- _REQUIRED WORK_
Please tally the lines of the listing that follows where the word "PBEsol" appears, and reply with the number only.

>>>>

Simulation summary

[PET-OMat-S (machine-learned potential)] Ca2MgCo2 in #71: Voigt–Reuss–Hill shear modulus = 25.86 GPa, VRH Young's modulus = 66.32 GPa, Poisson's ratio from the Hill-averaged bulk and shear moduli = 0.282, isotropic aggregate VP = 4.895 km/s, polycrystalline transverse sound velocity = 2.696 km/s, elastic Debye temperature θD = 325.5 K
[MACE-MPA-0 (machine-learned potential)] Li5PS in #123: Voigt–Reuss–Hill shear modulus = 31.25 GPa, VRH Young's modulus = 74.90 GPa, second-order elastic constant C11 = 90.25 GPa, second-order elastic constant C12 = 1.38 GPa, second-order elastic constant C13 = 30.53 GPa, second-order elastic constant C33 = 67.29 GPa
[PBEsol] Ga4NP2As in #6: Voigt–Reuss–Hill shear modulus = 52.95 GPa, VRH Young's modulus = 133.2 GPa, Poisson's ratio from the Hill-averaged bulk and shear moduli = 0.258, Vickers hardness HV from an empirical formula = 7.995 GPa, isotropic aggregate VP = 5.748 km/s, polycrystalline transverse sound velocity = 3.284 km/s
[MACE-MPA-0 (machine-learned potential)] Nb3Ru5Cu4 in Pmmm: Voigt–Reuss–Hill shear modulus = 74.13 GPa, VRH Young's modulus = 201.3 GPa, Poisson's ratio from the Hill-averaged bulk and shear moduli = 0.358, isotropic aggregate VP = 5.742 km/s, polycrystalline transverse sound velocity = 2.703 km/s, elastic Debye temperature θD = 374.4 K
[Stillinger-Weber (force field)] ordered Cd0.8Hg0.2S0.6Te0.4 in #8: Voigt–Reuss–Hill shear modulus = 27.62 GPa, VRH Young's modulus = 70.46 GPa, Poisson's ratio from the Hill-averaged bulk and shear moduli = 0.276, isotropic aggregate VP = 3.884 km/s, polycrystalline transverse sound velocity = 2.162 km/s, elastic Debye temperature θD = 235.6 K
[r2SCAN] KLuTe4 in #125: Voigt–Reuss–Hill shear modulus = 18.31 GPa, VRH Young's modulus = 45.62 GPa, second-order elastic constant C11 = 66.60 GPa, second-order elastic constant C12 = 44.90 GPa, second-order elastic constant C13 = 9.59 GPa
[PET-MAD-S 1.6 (machine-learned potential)] Hf4NbC4 in #87: Voigt–Reuss–Hill shear modulus = 141.9 GPa, VRH Young's modulus = 340.6 GPa, second-order elastic constant C11 = 396.4 GPa, second-order elastic constant C12 = 90.75 GPa, second-order elastic constant C13 = 71.34 GPa, second-order elastic constant C33 = 441.9 GPa
[SevenNet-0+D3(BJ) (machine-learned potential)] ScAl3S4F4 in #156: Voigt–Reuss–Hill shear modulus = 13.67 GPa, VRH Young's modulus = 35.53 GPa, second-order elastic constant C11 = 64.65 GPa, second-order elastic constant C12 = 26.44 GPa, second-order elastic constant C13 = 15.52 GPa, second-order elastic constant C33 = 36.31 GPa
[EAM (force field)] TiCu6Al6 in #71: Voigt–Reuss–Hill shear modulus = 23.53 GPa, VRH Young's modulus = 64.68 GPa, Poisson's ratio from the Hill-averaged bulk and shear moduli = 0.374, isotropic aggregate VP = 4.854 km/s, polycrystalline transverse sound velocity = 2.175 km/s, elastic Debye temperature θD = 295.0 K
[SevenNet-0+D3(BJ) (machine-learned potential)] Sr3Sc4O9 in #146: Voigt–Reuss–Hill shear modulus = 60.61 GPa, VRH Young's modulus = 157.6 GPa, second-order elastic constant C11 = 230.9 GPa, second-order elastic constant C12 = 101.8 GPa, second-order elastic constant C13 = 67.42 GPa, second-order elastic constant C33 = 249.4 GPa
[MACE-MPA-0+D3(BJ) (machine-learned potential)] Mg3Cd2ZnS6 in #156: Voigt–Reuss–Hill shear modulus = 17.32 GPa, VRH Young's modulus = 47.44 GPa, second-order elastic constant C11 = 84.21 GPa, second-order elastic constant C12 = 51.22 GPa, second-order elastic constant C13 = 43.75 GPa, second-order elastic constant C33 = 98.86 GPa
[PET-OMat-S (machine-learned potential)] Fe3AlGe2 in #191: Voigt–Reuss–Hill shear modulus = 81.31 GPa, VRH Young's modulus = 203.8 GPa, second-order elastic constant C11 = 286.8 GPa, second-order elastic constant C12 = 117.3 GPa, second-order elastic constant C13 = 37.59 GPa, second-order elastic constant C33 = 286.0 GPa
[PBEsol] ordered HfSi0.5Ge0.5O4 in #119: Voigt–Reuss–Hill shear modulus = 100.3 GPa, VRH Young's modulus = 262.1 GPa, second-order elastic constant C11 = 408.9 GPa, second-order elastic constant C12 = 81.20 GPa, second-order elastic constant C13 = 148.8 GPa
[MACE-MPA-0 (machine-learned potential)] CaLa2SiO6 in #148: Voigt–Reuss–Hill shear modulus = 50.05 GPa, VRH Young's modulus = 134.2 GPa, second-order elastic constant C11 = 224.1 GPa, second-order elastic constant C12 = 89.82 GPa, second-order elastic constant C13 = 94.78 GPa, second-order elastic constant C33 = 261.3 GPa
[PET-OMAD-S (machine-learned potential)] PbCd2SnSe4 in #5: Voigt–Reuss–Hill shear modulus = 22.96 GPa, VRH Young's modulus = 60.74 GPa, maximum phonon frequency at Γ (simulation cell) = 154.3 cm-1, relative energy vs. Pmmm ordering = -24.87 meV/atom, Poisson's ratio from the Hill-averaged bulk and shear moduli = 0.323, isotropic aggregate VP = 3.473 km/s
[BEEF-vdW] SnO2 in #122: Voigt–Reuss–Hill shear modulus = 5.47 GPa, VRH Young's modulus = 14.60 GPa, second-order elastic constant C11 = 31.66 GPa, second-order elastic constant C12 = 3.56 GPa, second-order elastic constant C13 = 12.70 GPa [lab value: SnO2 (P42/mnm): Young's modulus = 263 GPa (298 K); SnO2 (cassiterite (rutile structure), P42/mnm): shear modulus = 101.8 GPa (298 K, isotropic average)]
[PET-OMat-S (machine-learned potential)] Nb3BC3 in Imm2: Voigt–Reuss–Hill shear modulus = 113.9 GPa, VRH Young's modulus = 299.7 GPa, Poisson's ratio from the Hill-averaged bulk and shear moduli = 0.315, isotropic aggregate VP = 7.675 km/s, polycrystalline transverse sound velocity = 3.988 km/s, elastic Debye temperature θD = 601.5 K
[SevenNet-0 (machine-learned potential)] Pt3Rh2Al in #65: Voigt–Reuss–Hill shear modulus = 46.66 GPa, VRH Young's modulus = 129.1 GPa, Poisson's ratio from the Hill-averaged bulk and shear moduli = 0.384, isotropic aggregate VP = 4.013 km/s, polycrystalline transverse sound velocity = 1.744 km/s, elastic Debye temperature θD = 239.1 K
[PET-OMat-S (machine-learned potential)] Ti2FeCu9 in #123, in the unit cell of Ti2FeNi9: Voigt–Reuss–Hill shear modulus = 46.24 GPa, VRH Young's modulus = 129.5 GPa, second-order elastic constant C11 = 242.2 GPa, second-order elastic constant C12 = 204.0 GPa, second-order elastic constant C13 = 204.0 GPa, second-order elastic constant C33 = 232.8 GPa
[PET-OMAD-S (machine-learned potential)] Sr3Au2Sn3Pb in #2, 0% unlike-species pairs, P1 ordering: Voigt–Reuss–Hill shear modulus = 21.76 GPa, VRH Young's modulus = 56.28 GPa, maximum phonon frequency at Γ (simulation cell) = 165.6 cm-1, relative energy taking the Cm atomic ordering with 33% unlike-species pairs as zero = -0.198 meV/atom, Poisson's ratio from the Hill-averaged bulk and shear moduli = 0.293, isotropic aggregate VP = 3.050 km/s
[MACE-MPA-0 (machine-learned potential)] LaTlS2 in #166, in the unit cell of LaTlSe2: Voigt–Reuss–Hill shear modulus = 14.26 GPa, VRH Young's modulus = 36.08 GPa, second-order elastic constant C11 = 59.23 GPa, second-order elastic constant C12 = 15.23 GPa, second-order elastic constant C13 = 11.94 GPa, second-order elastic constant C33 = 39.07 GPa
[rigid-ion Morse (force field)] Zn2MnO3 in P-3m1: Voigt–Reuss–Hill shear modulus = 96.78 GPa, VRH Young's modulus = 243.0 GPa, second-order elastic constant C11 = 294.9 GPa, second-order elastic constant C12 = 105.4 GPa, second-order elastic constant C13 = 95.70 GPa, second-order elastic constant C33 = 307.9 GPa
[SevenNet-l3i5 (machine-learned potential)] Sr2LiAuO4 in #123: Voigt–Reuss–Hill shear modulus = 43.58 GPa, VRH Young's modulus = 110.2 GPa, Poisson's ratio from the Hill-averaged bulk and shear moduli = 0.265, isotropic aggregate VP = 4.628 km/s, polycrystalline transverse sound velocity = 2.617 km/s, elastic Debye temperature θD = 355.7 K
[EAM (force field)] Au4Ag5 in #139: Voigt–Reuss–Hill shear modulus = 32.66 GPa, VRH Young's modulus = 89.95 GPa, second-order elastic constant C11 = 173.1 GPa, second-order elastic constant C12 = 77.71 GPa, second-order elastic constant C13 = 111.4 GPa, second-order elastic constant C33 = 150.0 GPa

First-principles data

CsAlCl4(100) (Pnma) (top layer Cl, then Cs) was studied in r2SCAN+rVV10, where its filled surface-state position with respect to the VB maximum equals 0.28 eV and its direction-averaged surface stress (tensile positive) equals 0.1 N/m.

crystal & space group & method & volume [A^3/atom] \\
\hline
SrTa2S4 & Imm2 & r2SCAN & 20.9 \\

<<<<

- _OUTPUT BELOW_
2